Exercise details:
Begin at the line containing "Computed values" in the data below and go on through the line containing "computed E_gap: 7.00 eV", repeating each line exactly; include both ends and no other line.

----

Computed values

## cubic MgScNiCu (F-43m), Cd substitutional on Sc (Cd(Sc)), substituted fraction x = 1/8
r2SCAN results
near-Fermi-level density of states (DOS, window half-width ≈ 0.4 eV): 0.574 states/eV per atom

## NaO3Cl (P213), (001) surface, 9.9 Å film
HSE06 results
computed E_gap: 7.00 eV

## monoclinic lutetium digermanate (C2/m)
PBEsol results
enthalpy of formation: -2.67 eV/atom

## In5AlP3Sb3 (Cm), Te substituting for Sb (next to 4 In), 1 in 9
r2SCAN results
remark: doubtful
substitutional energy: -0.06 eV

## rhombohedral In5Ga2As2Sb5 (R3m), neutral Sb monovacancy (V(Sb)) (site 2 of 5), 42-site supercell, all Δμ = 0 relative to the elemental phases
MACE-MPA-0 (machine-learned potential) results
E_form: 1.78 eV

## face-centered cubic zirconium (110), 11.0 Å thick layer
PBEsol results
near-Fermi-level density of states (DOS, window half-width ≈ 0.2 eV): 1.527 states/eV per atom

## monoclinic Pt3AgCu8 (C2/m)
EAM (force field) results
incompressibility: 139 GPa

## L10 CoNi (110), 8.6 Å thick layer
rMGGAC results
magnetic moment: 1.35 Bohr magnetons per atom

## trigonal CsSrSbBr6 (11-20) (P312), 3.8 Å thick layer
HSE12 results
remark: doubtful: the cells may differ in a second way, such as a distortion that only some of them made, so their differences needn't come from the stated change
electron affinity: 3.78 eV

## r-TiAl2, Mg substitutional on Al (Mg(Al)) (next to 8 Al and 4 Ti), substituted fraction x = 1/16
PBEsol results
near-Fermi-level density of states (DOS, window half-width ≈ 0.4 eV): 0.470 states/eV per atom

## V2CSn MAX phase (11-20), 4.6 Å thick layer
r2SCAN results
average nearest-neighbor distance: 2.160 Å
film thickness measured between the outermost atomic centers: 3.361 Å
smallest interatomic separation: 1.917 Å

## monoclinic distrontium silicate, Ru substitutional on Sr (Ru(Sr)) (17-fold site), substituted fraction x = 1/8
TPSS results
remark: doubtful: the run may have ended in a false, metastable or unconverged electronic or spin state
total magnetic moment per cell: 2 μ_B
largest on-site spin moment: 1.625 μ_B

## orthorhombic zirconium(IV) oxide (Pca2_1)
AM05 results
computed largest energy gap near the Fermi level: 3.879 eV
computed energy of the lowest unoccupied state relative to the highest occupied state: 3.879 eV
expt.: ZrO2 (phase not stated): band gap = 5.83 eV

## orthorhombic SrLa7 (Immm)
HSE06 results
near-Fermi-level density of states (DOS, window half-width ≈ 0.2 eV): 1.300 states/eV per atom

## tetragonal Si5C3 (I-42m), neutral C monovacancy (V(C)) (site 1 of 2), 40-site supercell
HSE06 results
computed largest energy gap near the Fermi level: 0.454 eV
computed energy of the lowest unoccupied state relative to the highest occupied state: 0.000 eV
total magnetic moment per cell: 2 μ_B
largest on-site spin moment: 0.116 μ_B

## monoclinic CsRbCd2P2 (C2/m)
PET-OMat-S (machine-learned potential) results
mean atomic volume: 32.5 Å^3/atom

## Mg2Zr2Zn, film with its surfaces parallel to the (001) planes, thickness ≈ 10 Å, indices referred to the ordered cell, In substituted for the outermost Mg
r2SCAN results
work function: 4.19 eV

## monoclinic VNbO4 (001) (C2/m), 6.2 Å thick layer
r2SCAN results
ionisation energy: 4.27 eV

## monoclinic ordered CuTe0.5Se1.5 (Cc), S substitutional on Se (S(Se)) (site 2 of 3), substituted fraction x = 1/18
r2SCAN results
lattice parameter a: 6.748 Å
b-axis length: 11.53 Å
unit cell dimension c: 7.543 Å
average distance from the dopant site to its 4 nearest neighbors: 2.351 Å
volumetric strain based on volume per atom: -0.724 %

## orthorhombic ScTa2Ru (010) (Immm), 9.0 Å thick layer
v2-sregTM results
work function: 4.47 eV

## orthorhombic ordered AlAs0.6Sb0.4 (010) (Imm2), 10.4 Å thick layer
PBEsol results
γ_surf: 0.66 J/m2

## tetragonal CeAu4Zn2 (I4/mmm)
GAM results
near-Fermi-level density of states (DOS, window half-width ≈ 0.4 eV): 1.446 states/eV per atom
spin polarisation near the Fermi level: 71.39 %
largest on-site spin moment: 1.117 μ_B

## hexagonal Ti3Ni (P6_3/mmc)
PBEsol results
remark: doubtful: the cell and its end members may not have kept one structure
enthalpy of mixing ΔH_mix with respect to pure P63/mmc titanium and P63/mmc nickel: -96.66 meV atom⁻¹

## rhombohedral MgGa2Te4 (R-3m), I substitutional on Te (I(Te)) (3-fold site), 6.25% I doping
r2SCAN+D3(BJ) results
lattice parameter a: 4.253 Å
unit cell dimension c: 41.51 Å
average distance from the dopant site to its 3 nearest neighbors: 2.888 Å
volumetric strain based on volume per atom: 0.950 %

----

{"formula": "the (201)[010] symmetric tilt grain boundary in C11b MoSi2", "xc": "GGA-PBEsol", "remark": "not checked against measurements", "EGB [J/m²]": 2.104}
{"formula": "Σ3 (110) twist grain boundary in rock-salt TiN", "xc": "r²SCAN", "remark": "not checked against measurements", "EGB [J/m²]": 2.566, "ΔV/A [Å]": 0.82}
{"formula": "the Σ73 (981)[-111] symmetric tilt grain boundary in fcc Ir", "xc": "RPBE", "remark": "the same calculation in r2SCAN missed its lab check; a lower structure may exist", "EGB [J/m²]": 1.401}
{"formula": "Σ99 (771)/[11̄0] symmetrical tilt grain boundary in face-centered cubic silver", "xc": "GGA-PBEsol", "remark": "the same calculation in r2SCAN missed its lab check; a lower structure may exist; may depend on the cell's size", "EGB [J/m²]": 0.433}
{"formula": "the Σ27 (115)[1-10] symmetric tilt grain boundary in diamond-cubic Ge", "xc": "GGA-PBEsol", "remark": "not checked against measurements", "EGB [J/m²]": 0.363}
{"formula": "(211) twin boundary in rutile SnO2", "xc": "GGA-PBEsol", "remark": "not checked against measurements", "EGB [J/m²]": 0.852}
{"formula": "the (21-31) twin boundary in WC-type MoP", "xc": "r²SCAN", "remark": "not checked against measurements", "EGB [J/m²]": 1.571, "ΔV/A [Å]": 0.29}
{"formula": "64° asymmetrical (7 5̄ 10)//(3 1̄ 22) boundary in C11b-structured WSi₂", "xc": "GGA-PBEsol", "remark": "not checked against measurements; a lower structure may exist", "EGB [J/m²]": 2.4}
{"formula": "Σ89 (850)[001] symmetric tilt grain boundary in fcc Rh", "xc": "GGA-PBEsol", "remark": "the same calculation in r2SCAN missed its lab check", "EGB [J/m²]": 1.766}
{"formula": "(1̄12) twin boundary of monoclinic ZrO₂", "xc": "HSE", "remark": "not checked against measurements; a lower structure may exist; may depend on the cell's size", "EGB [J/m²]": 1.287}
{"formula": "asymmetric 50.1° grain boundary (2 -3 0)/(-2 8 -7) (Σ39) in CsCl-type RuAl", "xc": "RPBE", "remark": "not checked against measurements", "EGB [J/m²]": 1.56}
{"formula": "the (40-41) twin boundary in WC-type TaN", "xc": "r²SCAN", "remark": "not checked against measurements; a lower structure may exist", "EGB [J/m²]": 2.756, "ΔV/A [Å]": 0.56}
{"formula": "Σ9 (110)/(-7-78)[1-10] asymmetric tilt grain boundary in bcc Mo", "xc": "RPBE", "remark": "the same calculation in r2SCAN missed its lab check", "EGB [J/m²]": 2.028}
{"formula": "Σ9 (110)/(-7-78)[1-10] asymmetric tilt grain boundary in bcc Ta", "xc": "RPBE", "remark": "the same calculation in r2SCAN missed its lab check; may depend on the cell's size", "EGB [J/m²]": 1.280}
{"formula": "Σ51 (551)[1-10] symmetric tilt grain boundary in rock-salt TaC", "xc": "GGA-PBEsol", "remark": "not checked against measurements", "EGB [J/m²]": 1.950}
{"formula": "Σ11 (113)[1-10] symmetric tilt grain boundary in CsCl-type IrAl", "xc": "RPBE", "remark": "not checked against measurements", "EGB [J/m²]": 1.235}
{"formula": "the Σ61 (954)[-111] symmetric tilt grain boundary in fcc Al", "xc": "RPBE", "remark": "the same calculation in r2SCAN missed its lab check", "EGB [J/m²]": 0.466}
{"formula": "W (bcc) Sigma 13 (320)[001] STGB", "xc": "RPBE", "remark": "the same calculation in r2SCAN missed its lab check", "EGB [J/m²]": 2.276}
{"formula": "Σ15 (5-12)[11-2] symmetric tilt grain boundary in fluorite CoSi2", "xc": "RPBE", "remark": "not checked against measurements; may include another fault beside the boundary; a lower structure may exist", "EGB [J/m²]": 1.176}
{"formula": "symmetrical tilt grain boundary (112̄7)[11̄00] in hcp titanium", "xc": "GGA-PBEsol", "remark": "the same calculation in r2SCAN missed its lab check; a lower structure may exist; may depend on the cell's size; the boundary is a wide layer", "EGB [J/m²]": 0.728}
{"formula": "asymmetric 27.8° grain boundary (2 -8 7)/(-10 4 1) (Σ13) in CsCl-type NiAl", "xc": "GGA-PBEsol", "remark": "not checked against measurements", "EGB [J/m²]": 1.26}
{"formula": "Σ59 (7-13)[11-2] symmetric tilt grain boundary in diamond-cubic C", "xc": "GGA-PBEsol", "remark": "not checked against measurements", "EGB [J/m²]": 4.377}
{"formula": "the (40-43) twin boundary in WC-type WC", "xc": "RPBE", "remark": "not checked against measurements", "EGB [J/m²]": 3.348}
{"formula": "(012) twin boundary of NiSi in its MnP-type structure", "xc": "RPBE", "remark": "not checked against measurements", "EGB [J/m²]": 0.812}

----

Exercise response:
Computed values

## cubic MgScNiCu (F-43m), Cd substitutional on Sc (Cd(Sc)), substituted fraction x = 1/8
r2SCAN results
near-Fermi-level density of states (DOS, window half-width ≈ 0.4 eV): 0.574 states/eV per atom

## NaO3Cl (P213), (001) surface, 9.9 Å film
HSE06 results
computed E_gap: 7.00 eV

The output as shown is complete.